**WORK ORDER:** Beginning at the line that contains "Hf2GeSn in P3m1?", repeat every line of the listing exactly through the final one.

**INPUT RECORDS:**

——————

* Ru in place of one Cu atom 2.5 Å below the Cu(110) surface: rev-vdW-DF2 h_Ru above the clean-surface top atomic plane -2.44 Å, Δr(Ru) relative to the lattice site 0.03 Å, shortest Ru–Cu distance 2.49 Å, Bader net atomic charge Q(Ru) -0.20 e, maximum host-atom displacement 0.05 Å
First-principles data

Q: What does GGA-PBEsol give for CoAgGe2 in Pmn21 (remark: doubtful: it includes the strain energy of another functional's geometry)?
A: The formation energy is 0.0 eV per atom.

Q: What does PET-OMat-S (machine-learned potential) give for ScInN2 in R-3m, rhombohedral (+1.2% biaxial strain in the (0001) plane)?
A: The cell volume per atom is 12 Å^3/atom.

Task: estimate the GGA-PBEsol result for MnRuPt3Ni3 in P4mm, tetragonal (+3% biaxial strain in the (001) plane).
Answer: electronic density of states near the Fermi level (within about 0.2 eV) 1.283 states/eV per atom, spin polarisation of the electronic states near the Fermi level -12.44 % and largest single-site spin moment (m_max) 3.549 μ_B

Q: What does PW91 give for rock-salt lead monoselenide (+1.6% biaxial strain in the (001) plane, other dimensions held)?
A: The harmonic mean of the directional hole effective masses is 0.141 m_e, the strain energy per atom is 5.902 meV/atom and the ⟨σ∥⟩ (tension positive) is 1.918 GPa.
As measured, unstrained PbSe (Fm-3m) has a hole mass of 0.34 m_e (300 K).

Task: estimate the r²SCAN result for Co5Pd2SiGe3 in P-6m2, hexagonal (at 6 GPa) (remark: doubtful).
Answer: cell volume per atom 13 Å^3/atom

Q: What does GGA-PBEsol give for SrAl2Si2 in P-3m1, trigonal?
A: The cell volume per atom is 22 Å^3/atom.

Q: What does PET-OMat-S (machine-learned potential) give for InGa3P3As in Cm, monoclinic (-3% biaxial strain in the (001) plane, other dimensions held)?
A: The strain energy per atom is 21.65 meV/atom and the ⟨σ∥⟩ (tension positive) is -5.407 GPa.

Task: estimate the GGA-PBEsol result for Zn2SSe in R3m, rhombohedral (remark: without LO-TO splitting).
Answer: maximum zone-center phonon frequency (no LO-TO splitting) 301 cm⁻¹

Task: estimate the GFN1-xTB (tight binding) result for LiMo3S6 in P-3m1, trigonal.
Answer: cell volume per atom 16 Å^3/atom

Task: estimate the GGA-PBE result for Li2ZnTaO4 in P-6m2, hexagonal.
Answer: cell volume per atom 11 Å^3/atom

Task: estimate the GGA-PBEsol result for Co3GeSi2 in Cmmm, orthorhombic (+2% biaxial strain in the (010) plane).
Answer: cell volume per atom 11 Å^3/atom

Task: estimate the PET-OMat-S (machine-learned potential) result for L11 NiCu in R-3m, rhombohedral (+3% uniaxial strain along [0001]).
Answer: cell volume per atom 11 Å^3/atom

Q: What does MS2 give for BaAl2HfO6 in P4/mmm, tetragonal (remark: doubtful: it includes the strain energy of another functional's geometry)?
A: The formation energy is -3.1 eV per atom.

Q: What does PET-OMat-S (machine-learned potential) give for Hf2GeSn in P3m1?
A: The cell volume per atom is 25 Å^3/atom.

Task: estimate the DFT-LDA result for SnSi2 in I-4m2 (+1.6% biaxial strain in the (110) plane) (remark: without LO-TO splitting).
Answer: maximum zone-center phonon frequency (no LO-TO splitting) 442 cm⁻¹

Q: What does GGA-PBE give for BaHgTe2 in R-3m?
A: The lowest optical phonon frequency at Γ (imaginary shown as negative) is 25.04 cm⁻¹.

——————

**TASK RESPONSE:**
Q: What does PET-OMat-S (machine-learned potential) give for Hf2GeSn in P3m1?
A: The cell volume per atom is 25 Å^3/atom.

Task: estimate the DFT-LDA result for SnSi2 in I-4m2 (+1.6% biaxial strain in the (110) plane) (remark: without LO-TO splitting).
Answer: maximum zone-center phonon frequency (no LO-TO splitting) 442 cm⁻¹

Q: What does GGA-PBE give for BaHgTe2 in R-3m?
A: The lowest optical phonon frequency at Γ (imaginary shown as negative) is 25.04 cm⁻¹.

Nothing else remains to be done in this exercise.